Work to complete
Each line from the one containing "We ran approximate hybrid" through the last line of the records below is to be set down exactly; the rest stays out.

Collected data:
Rough figures, taken from calculations and perturbed at random

When interstitial Fe (Fe_{i}) diffusion in anatase TiO2 in I4_1/amd (triply positive, unpaired electrons: 5) is calculated with approximate DFT (r2SCAN), the migration barrier (in all three dimensions) is 1.23 eV.
We ran approximate DFT (r2SCAN) on interstitial vanadium diffusion in zinc-blende AlAs in F-43m (net charge 0, unpaired electrons: 5) and found that its migration barrier (in all three dimensions) is 0.53 eV.
When Zr migration by the vacancy mechanism in Y2O3 in Ia-3 (bixbyite, on Y's site, paired with a vacancy of Y, charge -2) is calculated with approximate DFT (r2SCAN), the migration barrier (in all three dimensions) is 3.1 eV.
We ran approximate hybrid DFT (HSE06) on As migration by the interstitial mechanism in C in Fd-3m (diamond-cubic, charge -1) (remark: The program warned of excitonic_instability at the lowest form or on the highest hop, so an electronic state may not be the lowest; At the highest saddle the closed shell isn't the lowest electronic state; If the spin changes on the way, to 2 unpaired electrons, the barrier in r2SCAN could be as low as 7.31 eV; If the spin changes on the way, to 2 unpaired electrons, the barrier in HSE06 could be as low as 7.57 eV) and found that its migration barrier (in all three dimensions) is 8.3 eV.
When interstitial C (C_{i}) diffusion in diamond-cubic Si in Fd-3m (net charge 0) is calculated with approximate DFT (r2SCAN), the migration barrier (in all three dimensions) is 0.54 eV.
When interstitial Sn (Sn_{i}) diffusion in zircon-type HfSiO4 in I4_1/amd (net charge 0) is calculated with approximate hybrid DFT (HSE06) (remark: The lowest form's or the saddle's largest moves, in the smaller cell and then in HSE06, add up to over 0.8 Å, so HSE06's value is less sure), the migration barrier (along [0 0 1]) is 0.35 eV.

Response to this task
We ran approximate hybrid DFT (HSE06) on As migration by the interstitial mechanism in C in Fd-3m (diamond-cubic, charge -1) (remark: The program warned of excitonic_instability at the lowest form or on the highest hop, so an electronic state may not be the lowest; At the highest saddle the closed shell isn't the lowest electronic state; If the spin changes on the way, to 2 unpaired electrons, the barrier in r2SCAN could be as low as 7.31 eV; If the spin changes on the way, to 2 unpaired electrons, the barrier in HSE06 could be as low as 7.57 eV) and found that its migration barrier (in all three dimensions) is 8.3 eV.
When interstitial C (C_{i}) diffusion in diamond-cubic Si in Fd-3m (net charge 0) is calculated with approximate DFT (r2SCAN), the migration barrier (in all three dimensions) is 0.54 eV.
When interstitial Sn (Sn_{i}) diffusion in zircon-type HfSiO4 in I4_1/amd (net charge 0) is calculated with approximate hybrid DFT (HSE06) (remark: The lowest form's or the saddle's largest moves, in the smaller cell and then in HSE06, add up to over 0.8 Å, so HSE06's value is less sure), the migration barrier (along [0 0 1]) is 0.35 eV.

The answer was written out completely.